=== TASK DIRECTIONS ===
Filter the entries, keeping every line with the word "alone".

::: RECORDS FOR THIS TASK

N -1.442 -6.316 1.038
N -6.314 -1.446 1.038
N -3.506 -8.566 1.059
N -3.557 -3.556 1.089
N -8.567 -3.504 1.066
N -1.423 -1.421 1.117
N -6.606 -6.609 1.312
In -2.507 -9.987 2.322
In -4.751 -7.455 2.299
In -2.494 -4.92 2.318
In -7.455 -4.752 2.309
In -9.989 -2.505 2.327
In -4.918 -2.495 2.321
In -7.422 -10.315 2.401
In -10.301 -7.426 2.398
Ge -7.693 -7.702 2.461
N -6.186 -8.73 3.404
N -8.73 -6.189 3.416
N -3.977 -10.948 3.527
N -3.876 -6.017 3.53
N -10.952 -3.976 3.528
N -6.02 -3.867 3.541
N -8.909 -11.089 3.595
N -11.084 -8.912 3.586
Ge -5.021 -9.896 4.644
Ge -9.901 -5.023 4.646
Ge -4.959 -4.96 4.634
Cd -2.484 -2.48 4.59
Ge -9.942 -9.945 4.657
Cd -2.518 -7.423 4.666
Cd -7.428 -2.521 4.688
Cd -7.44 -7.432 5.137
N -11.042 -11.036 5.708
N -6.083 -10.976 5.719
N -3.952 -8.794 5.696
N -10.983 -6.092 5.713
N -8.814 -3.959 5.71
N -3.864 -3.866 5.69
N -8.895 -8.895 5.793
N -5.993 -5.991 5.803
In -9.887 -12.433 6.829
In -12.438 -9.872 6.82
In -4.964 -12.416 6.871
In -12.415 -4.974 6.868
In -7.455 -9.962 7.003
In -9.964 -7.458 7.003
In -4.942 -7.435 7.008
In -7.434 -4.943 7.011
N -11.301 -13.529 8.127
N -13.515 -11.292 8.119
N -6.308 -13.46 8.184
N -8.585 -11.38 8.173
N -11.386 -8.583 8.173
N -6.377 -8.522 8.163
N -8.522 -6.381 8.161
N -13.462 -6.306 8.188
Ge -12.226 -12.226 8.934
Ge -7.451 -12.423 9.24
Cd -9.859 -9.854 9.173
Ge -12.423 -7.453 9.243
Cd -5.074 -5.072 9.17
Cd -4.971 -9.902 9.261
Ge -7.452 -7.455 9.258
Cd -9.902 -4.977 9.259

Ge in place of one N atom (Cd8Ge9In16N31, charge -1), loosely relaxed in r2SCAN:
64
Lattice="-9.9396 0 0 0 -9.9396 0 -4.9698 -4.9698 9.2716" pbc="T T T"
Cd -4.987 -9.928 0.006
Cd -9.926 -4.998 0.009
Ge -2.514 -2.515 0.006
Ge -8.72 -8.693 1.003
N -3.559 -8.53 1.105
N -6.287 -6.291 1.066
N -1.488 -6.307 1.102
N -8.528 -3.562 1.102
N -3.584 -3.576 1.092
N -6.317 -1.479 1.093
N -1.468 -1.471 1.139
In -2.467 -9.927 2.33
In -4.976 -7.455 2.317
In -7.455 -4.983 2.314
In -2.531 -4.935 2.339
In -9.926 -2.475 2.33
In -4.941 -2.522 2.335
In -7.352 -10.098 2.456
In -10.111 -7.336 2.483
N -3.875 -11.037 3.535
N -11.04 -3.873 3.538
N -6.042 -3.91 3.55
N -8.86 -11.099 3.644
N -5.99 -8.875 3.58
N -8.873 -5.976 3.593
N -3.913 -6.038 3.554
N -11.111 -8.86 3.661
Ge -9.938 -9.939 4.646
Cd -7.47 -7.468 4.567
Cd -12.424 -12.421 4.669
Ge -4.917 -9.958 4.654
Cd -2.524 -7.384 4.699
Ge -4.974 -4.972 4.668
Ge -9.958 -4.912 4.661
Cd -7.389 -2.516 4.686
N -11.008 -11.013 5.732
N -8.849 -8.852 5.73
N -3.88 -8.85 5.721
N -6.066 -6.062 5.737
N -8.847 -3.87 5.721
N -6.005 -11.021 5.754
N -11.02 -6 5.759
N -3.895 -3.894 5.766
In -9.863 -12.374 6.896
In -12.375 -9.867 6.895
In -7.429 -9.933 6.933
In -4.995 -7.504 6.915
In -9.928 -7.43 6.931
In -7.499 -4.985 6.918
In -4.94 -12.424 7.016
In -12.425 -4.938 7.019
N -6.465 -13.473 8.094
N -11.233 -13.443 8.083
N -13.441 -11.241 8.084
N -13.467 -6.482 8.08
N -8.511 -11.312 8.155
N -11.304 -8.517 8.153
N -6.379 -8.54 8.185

::::::
::: RECORDS FOR THIS TASK

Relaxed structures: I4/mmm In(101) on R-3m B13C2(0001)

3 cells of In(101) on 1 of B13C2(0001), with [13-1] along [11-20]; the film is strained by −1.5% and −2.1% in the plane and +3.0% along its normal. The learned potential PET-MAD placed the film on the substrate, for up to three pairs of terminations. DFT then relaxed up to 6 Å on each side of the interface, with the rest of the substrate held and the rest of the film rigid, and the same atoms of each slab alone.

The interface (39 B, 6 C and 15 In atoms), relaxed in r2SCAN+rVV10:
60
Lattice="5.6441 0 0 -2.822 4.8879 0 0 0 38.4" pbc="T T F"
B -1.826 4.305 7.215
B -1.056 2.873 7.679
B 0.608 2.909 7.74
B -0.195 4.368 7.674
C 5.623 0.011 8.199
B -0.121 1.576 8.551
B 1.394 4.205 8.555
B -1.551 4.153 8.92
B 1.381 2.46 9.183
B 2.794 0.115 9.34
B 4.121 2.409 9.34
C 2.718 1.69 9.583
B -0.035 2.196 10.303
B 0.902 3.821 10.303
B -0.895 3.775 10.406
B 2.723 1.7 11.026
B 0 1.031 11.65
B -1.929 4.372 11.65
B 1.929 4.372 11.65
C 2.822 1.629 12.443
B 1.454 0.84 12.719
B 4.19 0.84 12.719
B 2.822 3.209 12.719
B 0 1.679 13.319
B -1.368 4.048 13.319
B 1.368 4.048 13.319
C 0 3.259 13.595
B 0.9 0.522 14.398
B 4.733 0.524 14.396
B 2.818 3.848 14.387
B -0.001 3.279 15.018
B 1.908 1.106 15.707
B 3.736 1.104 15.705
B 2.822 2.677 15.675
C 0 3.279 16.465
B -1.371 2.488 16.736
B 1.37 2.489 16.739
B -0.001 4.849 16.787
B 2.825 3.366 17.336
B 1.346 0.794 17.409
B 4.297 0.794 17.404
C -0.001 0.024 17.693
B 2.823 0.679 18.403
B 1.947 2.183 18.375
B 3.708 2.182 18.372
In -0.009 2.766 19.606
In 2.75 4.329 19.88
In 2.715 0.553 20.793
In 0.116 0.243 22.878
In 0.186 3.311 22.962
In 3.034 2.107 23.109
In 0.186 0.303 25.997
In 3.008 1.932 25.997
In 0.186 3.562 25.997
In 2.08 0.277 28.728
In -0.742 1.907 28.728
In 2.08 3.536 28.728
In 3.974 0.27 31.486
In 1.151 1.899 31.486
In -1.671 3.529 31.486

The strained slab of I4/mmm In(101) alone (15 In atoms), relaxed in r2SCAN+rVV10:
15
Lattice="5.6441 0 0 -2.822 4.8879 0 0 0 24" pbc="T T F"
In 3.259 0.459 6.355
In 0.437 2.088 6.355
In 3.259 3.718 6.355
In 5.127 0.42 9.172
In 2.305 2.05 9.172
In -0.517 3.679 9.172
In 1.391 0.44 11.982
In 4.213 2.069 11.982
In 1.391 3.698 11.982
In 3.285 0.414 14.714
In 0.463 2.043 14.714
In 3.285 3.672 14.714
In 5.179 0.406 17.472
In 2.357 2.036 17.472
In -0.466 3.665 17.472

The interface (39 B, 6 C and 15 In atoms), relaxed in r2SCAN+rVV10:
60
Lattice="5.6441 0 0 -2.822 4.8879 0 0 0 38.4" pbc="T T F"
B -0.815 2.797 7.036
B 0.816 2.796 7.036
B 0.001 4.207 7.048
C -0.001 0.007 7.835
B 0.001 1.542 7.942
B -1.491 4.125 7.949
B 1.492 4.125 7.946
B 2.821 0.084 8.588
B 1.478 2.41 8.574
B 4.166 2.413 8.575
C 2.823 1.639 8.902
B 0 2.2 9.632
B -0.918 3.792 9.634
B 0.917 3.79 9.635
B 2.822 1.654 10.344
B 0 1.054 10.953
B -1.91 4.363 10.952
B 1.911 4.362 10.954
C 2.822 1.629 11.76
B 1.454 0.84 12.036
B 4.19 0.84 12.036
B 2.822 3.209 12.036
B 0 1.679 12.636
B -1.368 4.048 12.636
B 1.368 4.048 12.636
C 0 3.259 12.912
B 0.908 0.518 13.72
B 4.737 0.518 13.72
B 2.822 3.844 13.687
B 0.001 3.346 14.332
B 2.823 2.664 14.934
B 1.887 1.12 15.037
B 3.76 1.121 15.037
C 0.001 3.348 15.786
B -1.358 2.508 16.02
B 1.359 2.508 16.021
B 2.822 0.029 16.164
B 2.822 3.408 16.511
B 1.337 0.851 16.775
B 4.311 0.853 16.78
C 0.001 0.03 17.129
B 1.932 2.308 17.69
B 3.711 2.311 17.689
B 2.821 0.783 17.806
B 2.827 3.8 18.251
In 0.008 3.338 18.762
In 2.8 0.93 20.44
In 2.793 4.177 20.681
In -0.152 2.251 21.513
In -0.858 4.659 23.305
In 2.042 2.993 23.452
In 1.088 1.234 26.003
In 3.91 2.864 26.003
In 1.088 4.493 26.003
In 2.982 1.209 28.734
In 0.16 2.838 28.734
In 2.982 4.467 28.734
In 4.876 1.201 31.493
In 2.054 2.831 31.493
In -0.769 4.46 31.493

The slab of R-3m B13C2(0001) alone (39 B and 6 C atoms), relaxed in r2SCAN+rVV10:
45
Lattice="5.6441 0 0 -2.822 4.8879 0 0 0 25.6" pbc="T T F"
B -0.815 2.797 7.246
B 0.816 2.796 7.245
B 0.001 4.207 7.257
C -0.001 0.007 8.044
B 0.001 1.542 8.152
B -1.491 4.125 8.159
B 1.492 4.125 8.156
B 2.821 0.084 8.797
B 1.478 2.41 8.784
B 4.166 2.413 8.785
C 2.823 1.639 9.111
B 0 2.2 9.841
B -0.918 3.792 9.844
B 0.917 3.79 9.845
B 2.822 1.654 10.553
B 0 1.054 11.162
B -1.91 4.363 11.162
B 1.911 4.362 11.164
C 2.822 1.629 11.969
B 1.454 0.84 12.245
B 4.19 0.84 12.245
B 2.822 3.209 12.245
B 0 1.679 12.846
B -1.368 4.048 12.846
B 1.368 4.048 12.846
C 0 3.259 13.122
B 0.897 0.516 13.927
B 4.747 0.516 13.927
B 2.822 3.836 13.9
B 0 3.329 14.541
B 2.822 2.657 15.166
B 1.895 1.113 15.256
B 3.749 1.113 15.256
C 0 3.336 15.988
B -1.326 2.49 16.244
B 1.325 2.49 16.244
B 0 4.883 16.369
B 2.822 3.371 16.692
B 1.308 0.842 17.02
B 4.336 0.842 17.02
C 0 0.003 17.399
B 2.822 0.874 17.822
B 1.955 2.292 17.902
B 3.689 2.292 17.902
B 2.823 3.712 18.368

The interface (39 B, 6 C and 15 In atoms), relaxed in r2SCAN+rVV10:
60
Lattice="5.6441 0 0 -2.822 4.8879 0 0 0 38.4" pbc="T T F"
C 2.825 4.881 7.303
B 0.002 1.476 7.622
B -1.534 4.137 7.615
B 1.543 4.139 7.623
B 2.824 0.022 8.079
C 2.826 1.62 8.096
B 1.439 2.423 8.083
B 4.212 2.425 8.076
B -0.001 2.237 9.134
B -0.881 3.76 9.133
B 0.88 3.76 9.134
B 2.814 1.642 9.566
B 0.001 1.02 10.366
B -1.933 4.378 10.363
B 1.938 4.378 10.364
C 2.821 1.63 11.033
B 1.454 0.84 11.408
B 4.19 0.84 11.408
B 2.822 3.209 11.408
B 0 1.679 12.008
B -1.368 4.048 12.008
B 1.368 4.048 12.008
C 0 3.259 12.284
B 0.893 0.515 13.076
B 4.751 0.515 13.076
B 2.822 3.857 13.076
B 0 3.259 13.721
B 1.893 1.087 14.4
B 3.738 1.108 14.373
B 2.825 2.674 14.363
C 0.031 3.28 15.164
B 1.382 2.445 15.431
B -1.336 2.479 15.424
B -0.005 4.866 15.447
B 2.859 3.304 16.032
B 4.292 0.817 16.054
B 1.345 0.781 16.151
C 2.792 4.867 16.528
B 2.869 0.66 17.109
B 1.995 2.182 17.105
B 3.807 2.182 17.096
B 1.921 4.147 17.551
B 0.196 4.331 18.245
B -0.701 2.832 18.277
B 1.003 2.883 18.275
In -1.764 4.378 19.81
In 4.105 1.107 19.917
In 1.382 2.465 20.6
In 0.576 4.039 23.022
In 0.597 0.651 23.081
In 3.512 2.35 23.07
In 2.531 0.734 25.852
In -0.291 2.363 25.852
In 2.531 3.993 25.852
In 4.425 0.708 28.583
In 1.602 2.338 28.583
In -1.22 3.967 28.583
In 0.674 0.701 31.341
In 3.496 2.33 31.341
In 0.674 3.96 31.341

::::::

=== TASK ANSWER ===
3 cells of In(101) on 1 of B13C2(0001), with [13-1] along [11-20]; the film is strained by −1.5% and −2.1% in the plane and +3.0% along its normal. The learned potential PET-MAD placed the film on the substrate, for up to three pairs of terminations. DFT then relaxed up to 6 Å on each side of the interface, with the rest of the substrate held and the rest of the film rigid, and the same atoms of each slab alone.
The strained slab of I4/mmm In(101) alone (15 In atoms), relaxed in r2SCAN+rVV10:
The slab of R-3m B13C2(0001) alone (39 B and 6 C atoms), relaxed in r2SCAN+rVV10:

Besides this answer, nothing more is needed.